Each of the lines below must be retyped character for character.
------------------------------------------------
CaNi2P4 [I4/mmm] by r²SCAN → N_3d(E_F) of Ca in states/(eV·Ca atom) 0.083, N_3d(E_F) of Ni in states/(eV·Ni atom) 0.41, N_3p(E_F) of P in states/(eV·P atom) 0.17
CoIn(BO3)2 [R-3] by r²SCAN+U → CBM effective mass 6.20 mₑ
Y4SnBi3 [Pm-3m] by r²SCAN+rVV10 → spectral reflectance R(λ) at 450 nm 37 %, spectral reflectance R(λ) at 550 nm 34 %, spectral reflectance R(λ) at 633 nm 35 %, spectral reflectance R(λ) at 650 nm 35 %
K2MnRh2S6 [C2/m] by r²SCAN → ΔH_f -0.94 eV atom⁻¹
Tl3Ce3HfS8 [R-3m] by r²SCAN+rVV10 → CBM effective mass 0.80 mₑ
Rh2SeSCl2 [Cm] by r²SCAN+rVV10 shifted to the HSE06 gap → index of refraction at 40° to the a-axis for a wavelength of 589 nm 2.97, n_b(589 nm) 3.52, 589 nm refractive index for polarization 13° off the c-axis 3.56
BeAlSiO4(OH) [P21/c] by r²SCAN → electron density-of-states effective mass 0.48 mₑ, effective density of states at the conduction band edge at room temperature 8.3e+18 cm^-3, splitting between the lowest and second-lowest conduction bands 0.62 eV, effective mass of a hole (m*_h) 3.3 mₑ, hole DOS effective mass 8.4 mₑ, effective density of states for holes at room temperature 6.1e+20 cm^-3
Y3Zn3Al8 [Immm] by r²SCAN → calculated E_gap 0.00 eV
C4H12N6O4S2 [C2/c] by r²SCAN+rVV10 → electric field gradient (EFG) V_zz at sulfur nuclei 16.7 ×10²¹ V/m², asymmetry parameter η of the S EFG tensor 0.94, absolute value of the nuclear quadrupole coupling constant of sulfur 28.1 MHz, highest nuclear quadrupole resonance frequency of sulfur 16.0 MHz
Y4AsS2 [C2/m] by r²SCAN → ħω_p 2.27 eV, Fermi velocity v_F (rms) 3.31 ×10⁵ m/s, figure of merit ρ_0λ 33.5 ×10⁻¹⁶ Ω m², ħω_p,min 2.11 eV, maximum plasma frequency 2.38 eV, ρλ product along the best axis 29.0 ×10⁻¹⁶ Ω m²
CuScOSe [P4/nmm] by r²SCAN → elastic modulus c11 203 GPa, elastic modulus c12 64.2 GPa, elastic modulus c13 59.5 GPa, elastic modulus c33 145 GPa, elastic modulus c44 17.3 GPa, elastic modulus c66 58.1 GPa
GdRuIrSi2 [I-4m2] by r²SCAN → average atomic basin volume of gadolinium from Bader analysis 16.4 Å3, average atomic basin volume of ruthenium from Bader analysis 18.7 Å3, average atomic basin volume of iridium from Bader analysis 22.3 Å3, average atomic basin volume of silicon from Bader analysis 12.9 Å3
Fe2Pd3Pt [Cmcm] by r²SCAN+SOC → magnetocrystalline anisotropy constant 0.72 MJ/m³, E_MCA 0.19 meV per magnetic atom, magnetocrystalline anisotropy field μ₀H_A 1.7 T, magnetic hardness parameter κ 0.89, theoretical limit of the magnetic energy product (BH)_max 225 kJ/m³, spin part of the magnetisation 1.06 T
LaCoN [P42/mmc] by r²SCAN → elastic modulus c11 288 GPa, elastic modulus c12 54.0 GPa, elastic modulus c13 72.0 GPa, elastic modulus c33 208 GPa, elastic modulus c44 42.4 GPa, elastic modulus c66 31.0 GPa
Hf3CoCu2Al3 [P-62m] by r²SCAN → ratio of absorption cross-section to particle volume for a small sphere suspended in water at wavelengths of 400 to 700 nm 14 μm²/μm³, ratio of absorption cross-section to particle volume for a small sphere suspended in water at wavelengths of 700 to 1350 nm 5.4 μm²/μm³
RhIr5Ga6 [Cmmm] by r²SCAN → bandgap calculated with spin–orbit coupling (SOC) 0.00 eV
Ca2Pd2Ag3 [C2/m] by r²SCAN → interband imaginary permittivity ε″ at 0.5 eV 53, interband imaginary permittivity ε″ at 0.75 eV 50, interband imaginary permittivity ε″ at 1 eV 29, interband imaginary permittivity ε″ at 1.25 eV 17, interband imaginary permittivity ε″ at 1.5 eV 13, interband imaginary permittivity ε″ at 2 eV 9.3
Pd3Pt4In2 [C2/m] by r²SCAN → N_4d(E_F) of Pd in states/(eV·Pd atom) 0.50, N_5d(E_F) of Pt in states/(eV·Pt atom) 0.53, N_5s(E_F) of In in states/(eV·In atom) 0.056, N_5p(E_F) of In in states/(eV·In atom) 0.20
Zr6PdZn5 [Immm] by r²SCAN (remark: metallic, and in good metals electrons carry most of the heat) → ratio of bulk to shear moduli (K/G) 3.16, speed of sound (longitudinal) 4.76 km s⁻¹, transverse sound velocity 2.24 km s⁻¹, v_m 2.52 km s⁻¹, Debye temperature (Θ_D) 284 K, κ_min 0.74 W m⁻¹ K⁻¹
Co15O28 [P-1] by r²SCAN+U shifted to the HSE06 gap → calculated onset–gap separation (E_onset − E_gap) 0.02 eV, direct-transition absorption onset at α = 10 × 10⁴ cm⁻¹ 2.49 eV, 589 nm absorption coefficient due to k-conserving transitions 2.1 per μm, ideal solar cell efficiency η (thickness L = 0.5 μm, direct absorption) 20.9 %
UPuN2 [R-3m] by r²SCAN → L* 72, a* (CIELAB colour) -7, b* coordinate in CIELAB colour space 8, chroma C* 10
C6H10Ba2O12S2 [P21/m] by r²SCAN+rVV10 → theoretical density 2.83 g/cm^3
Ca2Pd3Ga2 [C2/m] by r²SCAN (remark: metallic, and in good metals electrons carry most of the heat) → ratio of bulk to shear moduli (K/G) 2.47, speed of sound (longitudinal) 4.12 km s⁻¹, transverse sound velocity 2.11 km s⁻¹, v_m 2.37 km s⁻¹, Debye temperature (Θ_D) 262 K, κ_min 0.64 W m⁻¹ K⁻¹
TaMnGe [Pnma] by r²SCAN → average atomic basin volume of tantalum from Bader analysis 15.1 Å3, average atomic basin volume of manganese from Bader analysis 11.9 Å3, average atomic basin volume of germanium from Bader analysis 17.0 Å3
------------------------------------------------
__Written response__
CaNi2P4 [I4/mmm] by r²SCAN → N_3d(E_F) of Ca in states/(eV·Ca atom) 0.083, N_3d(E_F) of Ni in states/(eV·Ni atom) 0.41, N_3p(E_F) of P in states/(eV·P atom) 0.17
CoIn(BO3)2 [R-3] by r²SCAN+U → CBM effective mass 6.20 mₑ
Y4SnBi3 [Pm-3m] by r²SCAN+rVV10 → spectral reflectance R(λ) at 450 nm 37 %, spectral reflectance R(λ) at 550 nm 34 %, spectral reflectance R(λ) at 633 nm 35 %, spectral reflectance R(λ) at 650 nm 35 %
K2MnRh2S6 [C2/m] by r²SCAN → ΔH_f -0.94 eV atom⁻¹
Tl3Ce3HfS8 [R-3m] by r²SCAN+rVV10 → CBM effective mass 0.80 mₑ
Rh2SeSCl2 [Cm] by r²SCAN+rVV10 shifted to the HSE06 gap → index of refraction at 40° to the a-axis for a wavelength of 589 nm 2.97, n_b(589 nm) 3.52, 589 nm refractive index for polarization 13° off the c-axis 3.56
BeAlSiO4(OH) [P21/c] by r²SCAN → electron density-of-states effective mass 0.48 mₑ, effective density of states at the conduction band edge at room temperature 8.3e+18 cm^-3, splitting between the lowest and second-lowest conduction bands 0.62 eV, effective mass of a hole (m*_h) 3.3 mₑ, hole DOS effective mass 8.4 mₑ, effective density of states for holes at room temperature 6.1e+20 cm^-3
Y3Zn3Al8 [Immm] by r²SCAN → calculated E_gap 0.00 eV
C4H12N6O4S2 [C2/c] by r²SCAN+rVV10 → electric field gradient (EFG) V_zz at sulfur nuclei 16.7 ×10²¹ V/m², asymmetry parameter η of the S EFG tensor 0.94, absolute value of the nuclear quadrupole coupling constant of sulfur 28.1 MHz, highest nuclear quadrupole resonance frequency of sulfur 16.0 MHz
Y4AsS2 [C2/m] by r²SCAN → ħω_p 2.27 eV, Fermi velocity v_F (rms) 3.31 ×10⁵ m/s, figure of merit ρ_0λ 33.5 ×10⁻¹⁶ Ω m², ħω_p,min 2.11 eV, maximum plasma frequency 2.38 eV, ρλ product along the best axis 29.0 ×10⁻¹⁶ Ω m²
CuScOSe [P4/nmm] by r²SCAN → elastic modulus c11 203 GPa, elastic modulus c12 64.2 GPa, elastic modulus c13 59.5 GPa, elastic modulus c33 145 GPa, elastic modulus c44 17.3 GPa, elastic modulus c66 58.1 GPa
GdRuIrSi2 [I-4m2] by r²SCAN → average atomic basin volume of gadolinium from Bader analysis 16.4 Å3, average atomic basin volume of ruthenium from Bader analysis 18.7 Å3, average atomic basin volume of iridium from Bader analysis 22.3 Å3, average atomic basin volume of silicon from Bader analysis 12.9 Å3
Fe2Pd3Pt [Cmcm] by r²SCAN+SOC → magnetocrystalline anisotropy constant 0.72 MJ/m³, E_MCA 0.19 meV per magnetic atom, magnetocrystalline anisotropy field μ₀H_A 1.7 T, magnetic hardness parameter κ 0.89, theoretical limit of the magnetic energy product (BH)_max 225 kJ/m³, spin part of the magnetisation 1.06 T
LaCoN [P42/mmc] by r²SCAN → elastic modulus c11 288 GPa, elastic modulus c12 54.0 GPa, elastic modulus c13 72.0 GPa, elastic modulus c33 208 GPa, elastic modulus c44 42.4 GPa, elastic modulus c66 31.0 GPa
Hf3CoCu2Al3 [P-62m] by r²SCAN → ratio of absorption cross-section to particle volume for a small sphere suspended in water at wavelengths of 400 to 700 nm 14 μm²/μm³, ratio of absorption cross-section to particle volume for a small sphere suspended in water at wavelengths of 700 to 1350 nm 5.4 μm²/μm³
RhIr5Ga6 [Cmmm] by r²SCAN → bandgap calculated with spin–orbit coupling (SOC) 0.00 eV
Ca2Pd2Ag3 [C2/m] by r²SCAN → interband imaginary permittivity ε″ at 0.5 eV 53, interband imaginary permittivity ε″ at 0.75 eV 50, interband imaginary permittivity ε″ at 1 eV 29, interband imaginary permittivity ε″ at 1.25 eV 17, interband imaginary permittivity ε″ at 1.5 eV 13, interband imaginary permittivity ε″ at 2 eV 9.3
Pd3Pt4In2 [C2/m] by r²SCAN → N_4d(E_F) of Pd in states/(eV·Pd atom) 0.50, N_5d(E_F) of Pt in states/(eV·Pt atom) 0.53, N_5s(E_F) of In in states/(eV·In atom) 0.056, N_5p(E_F) of In in states/(eV·In atom) 0.20
Zr6PdZn5 [Immm] by r²SCAN (remark: metallic, and in good metals electrons carry most of the heat) → ratio of bulk to shear moduli (K/G) 3.16, speed of sound (longitudinal) 4.76 km s⁻¹, transverse sound velocity 2.24 km s⁻¹, v_m 2.52 km s⁻¹, Debye temperature (Θ_D) 284 K, κ_min 0.74 W m⁻¹ K⁻¹
Co15O28 [P-1] by r²SCAN+U shifted to the HSE06 gap → calculated onset–gap separation (E_onset − E_gap) 0.02 eV, direct-transition absorption onset at α = 10 × 10⁴ cm⁻¹ 2.49 eV, 589 nm absorption coefficient due to k-conserving transitions 2.1 per μm, ideal solar cell efficiency η (thickness L = 0.5 μm, direct absorption) 20.9 %
UPuN2 [R-3m] by r²SCAN → L* 72, a* (CIELAB colour) -7, b* coordinate in CIELAB colour space 8, chroma C* 10
C6H10Ba2O12S2 [P21/m] by r²SCAN+rVV10 → theoretical density 2.83 g/cm^3
Ca2Pd3Ga2 [C2/m] by r²SCAN (remark: metallic, and in good metals electrons carry most of the heat) → ratio of bulk to shear moduli (K/G) 2.47, speed of sound (longitudinal) 4.12 km s⁻¹, transverse sound velocity 2.11 km s⁻¹, v_m 2.37 km s⁻¹, Debye temperature (Θ_D) 262 K, κ_min 0.64 W m⁻¹ K⁻¹
TaMnGe [Pnma] by r²SCAN → average atomic basin volume of tantalum from Bader analysis 15.1 Å3, average atomic basin volume of manganese from Bader analysis 11.9 Å3, average atomic basin volume of germanium from Bader analysis 17.0 Å3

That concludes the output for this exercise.